_PROMPT_
To complete the exercise, write out all the data exactly.

[Stored data]
=-=-=

Si 10.361 3.109 15.791
Si 2.817 8.247 15.844
Si 6.203 1.067 15.989
O 1.038 4.387 15.959
O 3.738 4.507 15.966
O 2.319 6.752 16.217
O 7.743 1.405 16.321
Si 4.937 3.618 16.545
O 6.287 4.46 16.936
O 9.724 2.675 17.234
O 2.852 9.114 17.2
O 5.534 0.585 17.381
O 5.202 6.776 17.502
Si 8.666 1.488 17.645
O 0.387 9.673 17.812
O 9.423 0.086 17.856
O 4.361 2.957 17.905
Si 6.385 5.698 17.976
O 3.105 0.695 18.185
O 7.934 6.158 18.179
Si 1.918 9.963 18.189
Si 4.527 1.425 18.351
Si 9.406 9.98 18.701
O 8.685 8.555 18.934
O 7.766 1.69 18.998
Si 4.439 6.598 18.965
O 2.879 6.144 19.063
O 0.187 6.61 19.158
Si 8.918 6.979 19.213
O 5.574 5.465 19.413
O 4.649 7.984 19.723
O 2.296 9.521 19.669
O 5.209 1.402 19.813
Si 1.552 6.301 20.028
Si 6.761 1.036 20.117
O -0.467 10.695 20.087
O 5.872 10.289 20.221
O 8.398 6.679 20.704
O 1.297 4.972 20.899
Si 5.191 8.967 20.866
O 1.914 7.439 21.12
Si 2.324 9.001 21.18
O 7.137 1.65 21.552
O 6.361 8.216 21.68
O 3.837 9.267 21.745
Si -0.215 10.549 21.687
Si 7.444 7.031 21.941
O 1.161 9.753 22.001
O 8.764 9.811 22.207
O 0.932 1.086 22.44
Si 1.201 4.428 22.417
O 6.668 5.702 22.361
O 10.191 3.493 22.506
O 2.443 3.382 22.688
Si 7.392 1.552 23.125
O 4.839 4.214 23.206
O 8.341 7.488 23.211
Si 10.322 2.077 23.295
O 8.939 1.253 23.45
O 1.258 5.566 23.558
Si 8.437 9.05 23.601
Si 5.768 5.443 23.657
O 7.152 2.998 23.771
Si 3.547 3.515 23.848
O 6.455 0.469 23.872
O 4.883 6.718 24.062
O 7.093 9.406 24.429
O 9.755 9.372 24.484
O 3.996 2.187 24.668
O 0.507 2.452 24.792
O 4.39 9.126 24.751
Si 5.69 10.095 24.89
O 3.024 4.487 25.026
O 6.696 5.144 24.979
Si 1.847 5.61 25.148
O 2.503 7.157 25.103
Si 7.184 3.63 25.237
Si 4.076 7.588 25.151
O 0.417 4.967 25.838
O 8.619 3.427 25.959
Si 10.019 9.25 26.047
Si 10.331 3.334 26.087
O 6.055 2.882 26.168
Si 4.429 2.291 26.257
O 5.765 10.511 26.461
O 9.644 7.772 26.619
O 1.111 9.824 26.575
O 4.657 7.407 26.698
O 8.882 10.127 26.904
O 2.365 5.621 27.051
Mo 5.453 9.129 28.14
Mo 6.174 0.895 28.17
Mo 0.685 5.039 28.182
Mo 5.75 6.363 28.248
Mo 8.121 8.448 28.198
Mo 2.689 9.76 28.237
Mo 0.864 2.389 28.296
Mo 3.345 4.269 28.269
Mo 3.03 7.191 28.27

=-=-=

_EXERCISE SOLUTION_
Si 10.361 3.109 15.791
Si 2.817 8.247 15.844
Si 6.203 1.067 15.989
O 1.038 4.387 15.959
O 3.738 4.507 15.966
O 2.319 6.752 16.217
O 7.743 1.405 16.321
Si 4.937 3.618 16.545
O 6.287 4.46 16.936
O 9.724 2.675 17.234
O 2.852 9.114 17.2
O 5.534 0.585 17.381
O 5.202 6.776 17.502
Si 8.666 1.488 17.645
O 0.387 9.673 17.812
O 9.423 0.086 17.856
O 4.361 2.957 17.905
Si 6.385 5.698 17.976
O 3.105 0.695 18.185
O 7.934 6.158 18.179
Si 1.918 9.963 18.189
Si 4.527 1.425 18.351
Si 9.406 9.98 18.701
O 8.685 8.555 18.934
O 7.766 1.69 18.998
Si 4.439 6.598 18.965
O 2.879 6.144 19.063
O 0.187 6.61 19.158
Si 8.918 6.979 19.213
O 5.574 5.465 19.413
O 4.649 7.984 19.723
O 2.296 9.521 19.669
O 5.209 1.402 19.813
Si 1.552 6.301 20.028
Si 6.761 1.036 20.117
O -0.467 10.695 20.087
O 5.872 10.289 20.221
O 8.398 6.679 20.704
O 1.297 4.972 20.899
Si 5.191 8.967 20.866
O 1.914 7.439 21.12
Si 2.324 9.001 21.18
O 7.137 1.65 21.552
O 6.361 8.216 21.68
O 3.837 9.267 21.745
Si -0.215 10.549 21.687
Si 7.444 7.031 21.941
O 1.161 9.753 22.001
O 8.764 9.811 22.207
O 0.932 1.086 22.44
Si 1.201 4.428 22.417
O 6.668 5.702 22.361
O 10.191 3.493 22.506
O 2.443 3.382 22.688
Si 7.392 1.552 23.125
O 4.839 4.214 23.206
O 8.341 7.488 23.211
Si 10.322 2.077 23.295
O 8.939 1.253 23.45
O 1.258 5.566 23.558
Si 8.437 9.05 23.601
Si 5.768 5.443 23.657
O 7.152 2.998 23.771
Si 3.547 3.515 23.848
O 6.455 0.469 23.872
O 4.883 6.718 24.062
O 7.093 9.406 24.429
O 9.755 9.372 24.484
O 3.996 2.187 24.668
O 0.507 2.452 24.792
O 4.39 9.126 24.751
Si 5.69 10.095 24.89
O 3.024 4.487 25.026
O 6.696 5.144 24.979
Si 1.847 5.61 25.148
O 2.503 7.157 25.103
Si 7.184 3.63 25.237
Si 4.076 7.588 25.151
O 0.417 4.967 25.838
O 8.619 3.427 25.959
Si 10.019 9.25 26.047
Si 10.331 3.334 26.087
O 6.055 2.882 26.168
Si 4.429 2.291 26.257
O 5.765 10.511 26.461
O 9.644 7.772 26.619
O 1.111 9.824 26.575
O 4.657 7.407 26.698
O 8.882 10.127 26.904
O 2.365 5.621 27.051
Mo 5.453 9.129 28.14
Mo 6.174 0.895 28.17
Mo 0.685 5.039 28.182
Mo 5.75 6.363 28.248
Mo 8.121 8.448 28.198
Mo 2.689 9.76 28.237
Mo 0.864 2.389 28.296
Mo 3.345 4.269 28.269
Mo 3.03 7.191 28.27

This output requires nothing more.